● **ASSIGNMENT**
Count the lines in the records below that contain the word "AlMg", and reply with only that number.

● **WORKING DATA**

Estimates, from a fitted model

Columns: ML-estimated phononic thermal conductivity [W/(m K)]; ML-estimated Debye temperature Θ_D [K]; ML-estimated heat conductivity [W/(m K)]; ML-estimated formation enthalpy [eV per atom]
Cr2Se4Te: 2.80 225 1.55 -0.52
Mn3Si0.11P0.89: 5.4 427 3.16 -0.42
Cu2PbSe2 (copper lead selenide): 0.82 182 0.66 -0.32
BaSb2Os2: 3.41 211 8.3 -0.28
Ti2FeNiAs2 (R3m): 8.5 430 5.3 -0.77
Ge0.99Zr0.004Ti0.016Te: 1.65 215 1.69 -0.22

Machine-learning estimates for materials that may not exist (not simulated directly)

We ran ML-HSE06 on a substitutional Al impurity at the Mg site (AlMg) in Mg₂Si [Fm3̄m] (remark: further charges may be stable) and found that its (+/0) thermodynamic transition level above the valence band edge is 0.55 eV.

We ran ML-DD-RSH-CAM on a H interstitial (Hᵢ) in NaPO₃ [P1̄] (remark: further charges may be stable) and found that its (+/0) thermodynamic transition level above the valence band edge is 6.88 eV.

When Th on Ge's site in GeSi7 [R3m] is calculated with ML-r2SCAN with HSE06 band edges (remark: further charges may be stable), the (+/0) thermodynamic transition level above the valence band edge is 0.07 eV.

When a substitutional H impurity at the O site (HO) in Ta₂O₅ [C2/c] is calculated with ML-r2SCAN with HSE06 band edges (remark: further charges may be stable), the (+/0) thermodynamic transition level above the valence band edge is 4.34 eV.

We ran ML-r2SCAN+rVV10 with HSE06 band edges on a substitutional Al impurity at the Mg site (AlMg) in Mg₂HgCdS₄ [I4̄2m] (remark: further charges may be stable) and found that its (+/0) thermodynamic transition level above the valence band edge is 2.56 eV.

When a La self-interstitial (Laᵢ) in LaMnInS₃ [Pnma] is calculated with ML-HSE06 (remark: further charges may be stable), the (+/0) thermodynamic transition level above the valence band edge is 1.83 eV.

When a Li interstitial (Liᵢ) in HgCd₂Se₂S [Cmc2₁] is calculated with ML-r2SCAN+rVV10 with HSE06 band edges (remark: further charges may be stable), the (+/0) thermodynamic transition level above the valence band edge is 1.20 eV.

We ran ML-r2SCAN+rVV10 with HSE06 band edges on Zr on Y's site in YAgTe2 [P-421m] (remark: further charges may be stable) and found that its (+/0) thermodynamic transition level above the valence band edge is 0.75 eV.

● **ANSWER TO THIS TASK**
2